PROBLEM TO SOLVE:
For the data below, restate word for word only the lines from the line containing "DFT-HSE06 predicts that the" through the line containing "DFT-r2SCAN predicts that Ni4InSb", both ends included.

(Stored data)

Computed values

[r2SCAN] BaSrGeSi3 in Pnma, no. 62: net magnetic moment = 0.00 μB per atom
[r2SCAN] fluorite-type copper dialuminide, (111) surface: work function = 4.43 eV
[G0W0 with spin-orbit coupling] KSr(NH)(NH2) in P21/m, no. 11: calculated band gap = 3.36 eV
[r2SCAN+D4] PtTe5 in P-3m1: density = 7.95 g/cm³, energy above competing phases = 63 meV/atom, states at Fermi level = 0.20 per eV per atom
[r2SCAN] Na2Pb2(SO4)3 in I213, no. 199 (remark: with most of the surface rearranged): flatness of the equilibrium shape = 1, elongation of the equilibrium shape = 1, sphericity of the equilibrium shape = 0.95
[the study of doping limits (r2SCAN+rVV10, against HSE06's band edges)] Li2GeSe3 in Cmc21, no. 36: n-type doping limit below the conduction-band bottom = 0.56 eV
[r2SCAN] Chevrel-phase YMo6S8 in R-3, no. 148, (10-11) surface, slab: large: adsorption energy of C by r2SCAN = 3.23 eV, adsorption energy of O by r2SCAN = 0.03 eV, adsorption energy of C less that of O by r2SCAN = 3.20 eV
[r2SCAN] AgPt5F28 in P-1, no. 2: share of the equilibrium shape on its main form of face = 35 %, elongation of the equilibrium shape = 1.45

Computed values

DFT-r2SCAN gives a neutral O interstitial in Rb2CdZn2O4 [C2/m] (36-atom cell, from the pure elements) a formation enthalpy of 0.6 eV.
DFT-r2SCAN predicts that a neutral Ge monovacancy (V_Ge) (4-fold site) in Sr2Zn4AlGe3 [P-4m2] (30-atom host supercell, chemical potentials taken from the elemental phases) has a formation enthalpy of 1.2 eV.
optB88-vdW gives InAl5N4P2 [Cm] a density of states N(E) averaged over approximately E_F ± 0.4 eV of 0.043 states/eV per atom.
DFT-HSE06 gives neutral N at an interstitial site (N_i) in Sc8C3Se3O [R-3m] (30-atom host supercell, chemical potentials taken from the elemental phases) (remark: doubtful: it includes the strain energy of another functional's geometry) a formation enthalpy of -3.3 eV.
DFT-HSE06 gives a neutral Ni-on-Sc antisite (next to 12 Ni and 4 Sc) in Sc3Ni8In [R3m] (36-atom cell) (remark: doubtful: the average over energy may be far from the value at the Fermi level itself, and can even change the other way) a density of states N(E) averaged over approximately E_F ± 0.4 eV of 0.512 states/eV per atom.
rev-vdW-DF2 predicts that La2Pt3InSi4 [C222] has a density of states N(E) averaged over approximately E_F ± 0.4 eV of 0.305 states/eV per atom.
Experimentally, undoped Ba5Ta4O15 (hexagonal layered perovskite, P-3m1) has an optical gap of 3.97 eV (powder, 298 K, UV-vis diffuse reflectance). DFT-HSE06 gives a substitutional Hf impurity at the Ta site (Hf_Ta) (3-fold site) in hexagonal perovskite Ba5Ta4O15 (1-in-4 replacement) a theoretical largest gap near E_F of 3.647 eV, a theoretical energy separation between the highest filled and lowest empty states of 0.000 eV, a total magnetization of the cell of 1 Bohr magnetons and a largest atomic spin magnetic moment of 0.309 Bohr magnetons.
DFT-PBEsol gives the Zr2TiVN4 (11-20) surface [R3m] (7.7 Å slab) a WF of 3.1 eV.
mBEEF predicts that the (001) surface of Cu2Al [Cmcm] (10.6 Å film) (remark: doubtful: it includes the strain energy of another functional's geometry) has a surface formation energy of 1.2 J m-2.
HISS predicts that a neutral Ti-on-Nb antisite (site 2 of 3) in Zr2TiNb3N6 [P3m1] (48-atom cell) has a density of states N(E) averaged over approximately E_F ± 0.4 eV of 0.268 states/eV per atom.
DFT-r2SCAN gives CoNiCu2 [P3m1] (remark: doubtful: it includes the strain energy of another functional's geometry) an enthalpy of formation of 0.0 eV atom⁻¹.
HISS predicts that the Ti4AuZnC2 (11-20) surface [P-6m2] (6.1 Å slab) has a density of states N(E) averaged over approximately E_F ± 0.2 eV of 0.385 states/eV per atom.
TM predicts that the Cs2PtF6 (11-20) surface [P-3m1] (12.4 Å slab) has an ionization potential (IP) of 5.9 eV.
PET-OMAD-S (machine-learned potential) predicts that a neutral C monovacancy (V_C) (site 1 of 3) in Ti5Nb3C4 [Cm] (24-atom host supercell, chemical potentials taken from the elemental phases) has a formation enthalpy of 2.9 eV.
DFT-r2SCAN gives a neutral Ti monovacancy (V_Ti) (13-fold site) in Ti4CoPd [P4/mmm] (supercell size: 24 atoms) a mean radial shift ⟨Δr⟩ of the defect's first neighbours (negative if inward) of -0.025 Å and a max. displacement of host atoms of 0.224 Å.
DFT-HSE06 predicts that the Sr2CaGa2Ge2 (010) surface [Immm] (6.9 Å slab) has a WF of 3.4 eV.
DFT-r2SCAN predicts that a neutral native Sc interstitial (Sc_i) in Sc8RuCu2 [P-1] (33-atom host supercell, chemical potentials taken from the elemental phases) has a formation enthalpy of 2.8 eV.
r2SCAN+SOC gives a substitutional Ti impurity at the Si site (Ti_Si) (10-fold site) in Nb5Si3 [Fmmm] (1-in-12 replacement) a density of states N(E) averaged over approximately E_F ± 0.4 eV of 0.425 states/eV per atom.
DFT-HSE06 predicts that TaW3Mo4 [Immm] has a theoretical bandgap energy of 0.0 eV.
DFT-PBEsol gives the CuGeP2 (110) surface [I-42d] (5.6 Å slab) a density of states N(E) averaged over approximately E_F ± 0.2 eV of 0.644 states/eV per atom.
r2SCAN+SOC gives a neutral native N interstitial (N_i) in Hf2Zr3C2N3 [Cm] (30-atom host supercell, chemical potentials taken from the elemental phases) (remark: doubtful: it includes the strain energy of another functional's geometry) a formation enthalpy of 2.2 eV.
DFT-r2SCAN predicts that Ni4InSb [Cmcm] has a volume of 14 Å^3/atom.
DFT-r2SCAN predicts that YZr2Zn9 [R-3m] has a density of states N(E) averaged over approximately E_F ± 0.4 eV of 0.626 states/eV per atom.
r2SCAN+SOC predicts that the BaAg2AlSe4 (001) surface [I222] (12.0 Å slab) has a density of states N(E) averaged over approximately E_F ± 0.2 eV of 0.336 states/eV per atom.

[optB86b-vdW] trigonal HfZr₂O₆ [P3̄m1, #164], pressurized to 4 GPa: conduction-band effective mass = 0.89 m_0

==

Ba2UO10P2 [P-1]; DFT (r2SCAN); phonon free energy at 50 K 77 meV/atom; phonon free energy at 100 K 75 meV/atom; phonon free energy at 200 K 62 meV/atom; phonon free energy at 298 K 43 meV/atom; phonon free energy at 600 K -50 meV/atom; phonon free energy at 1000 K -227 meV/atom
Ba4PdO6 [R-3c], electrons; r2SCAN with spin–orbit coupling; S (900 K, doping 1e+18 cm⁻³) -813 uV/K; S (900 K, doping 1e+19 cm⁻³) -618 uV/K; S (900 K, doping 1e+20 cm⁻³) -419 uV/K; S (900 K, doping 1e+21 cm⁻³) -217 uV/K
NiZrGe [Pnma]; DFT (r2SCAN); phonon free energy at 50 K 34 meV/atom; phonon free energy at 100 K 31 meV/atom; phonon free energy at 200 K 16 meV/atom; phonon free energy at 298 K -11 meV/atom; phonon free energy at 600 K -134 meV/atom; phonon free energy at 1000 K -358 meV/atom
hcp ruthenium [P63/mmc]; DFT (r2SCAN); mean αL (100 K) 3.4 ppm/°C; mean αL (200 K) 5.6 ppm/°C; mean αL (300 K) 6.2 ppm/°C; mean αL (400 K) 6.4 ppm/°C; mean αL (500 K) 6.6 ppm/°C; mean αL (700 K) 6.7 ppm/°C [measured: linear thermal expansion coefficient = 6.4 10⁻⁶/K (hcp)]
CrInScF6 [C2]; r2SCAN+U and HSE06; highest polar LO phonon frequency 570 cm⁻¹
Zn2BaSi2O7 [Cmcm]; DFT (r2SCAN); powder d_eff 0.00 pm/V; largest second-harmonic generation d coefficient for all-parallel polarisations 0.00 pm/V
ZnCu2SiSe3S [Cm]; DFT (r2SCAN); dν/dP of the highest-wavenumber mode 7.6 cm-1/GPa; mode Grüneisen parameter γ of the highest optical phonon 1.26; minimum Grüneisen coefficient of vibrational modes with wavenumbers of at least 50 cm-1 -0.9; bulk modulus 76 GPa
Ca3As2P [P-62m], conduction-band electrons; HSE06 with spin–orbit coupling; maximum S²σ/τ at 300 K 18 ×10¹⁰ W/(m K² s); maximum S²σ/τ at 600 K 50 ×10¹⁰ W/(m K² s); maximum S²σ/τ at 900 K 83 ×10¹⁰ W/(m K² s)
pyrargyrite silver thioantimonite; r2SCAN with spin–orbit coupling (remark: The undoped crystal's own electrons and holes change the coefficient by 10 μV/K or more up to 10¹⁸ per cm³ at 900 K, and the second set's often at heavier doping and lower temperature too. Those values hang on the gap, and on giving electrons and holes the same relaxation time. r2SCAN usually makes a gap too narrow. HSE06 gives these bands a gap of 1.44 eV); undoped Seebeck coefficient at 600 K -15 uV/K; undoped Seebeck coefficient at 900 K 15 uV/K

TASK SOLUTION:
DFT-HSE06 predicts that the Sr2CaGa2Ge2 (010) surface [Immm] (6.9 Å slab) has a WF of 3.4 eV.
DFT-r2SCAN predicts that a neutral native Sc interstitial (Sc_i) in Sc8RuCu2 [P-1] (33-atom host supercell, chemical potentials taken from the elemental phases) has a formation enthalpy of 2.8 eV.
r2SCAN+SOC gives a substitutional Ti impurity at the Si site (Ti_Si) (10-fold site) in Nb5Si3 [Fmmm] (1-in-12 replacement) a density of states N(E) averaged over approximately E_F ± 0.4 eV of 0.425 states/eV per atom.
DFT-HSE06 predicts that TaW3Mo4 [Immm] has a theoretical bandgap energy of 0.0 eV.
DFT-PBEsol gives the CuGeP2 (110) surface [I-42d] (5.6 Å slab) a density of states N(E) averaged over approximately E_F ± 0.2 eV of 0.644 states/eV per atom.
r2SCAN+SOC gives a neutral native N interstitial (N_i) in Hf2Zr3C2N3 [Cm] (30-atom host supercell, chemical potentials taken from the elemental phases) (remark: doubtful: it includes the strain energy of another functional's geometry) a formation enthalpy of 2.2 eV.
DFT-r2SCAN predicts that Ni4InSb [Cmcm] has a volume of 14 Å^3/atom.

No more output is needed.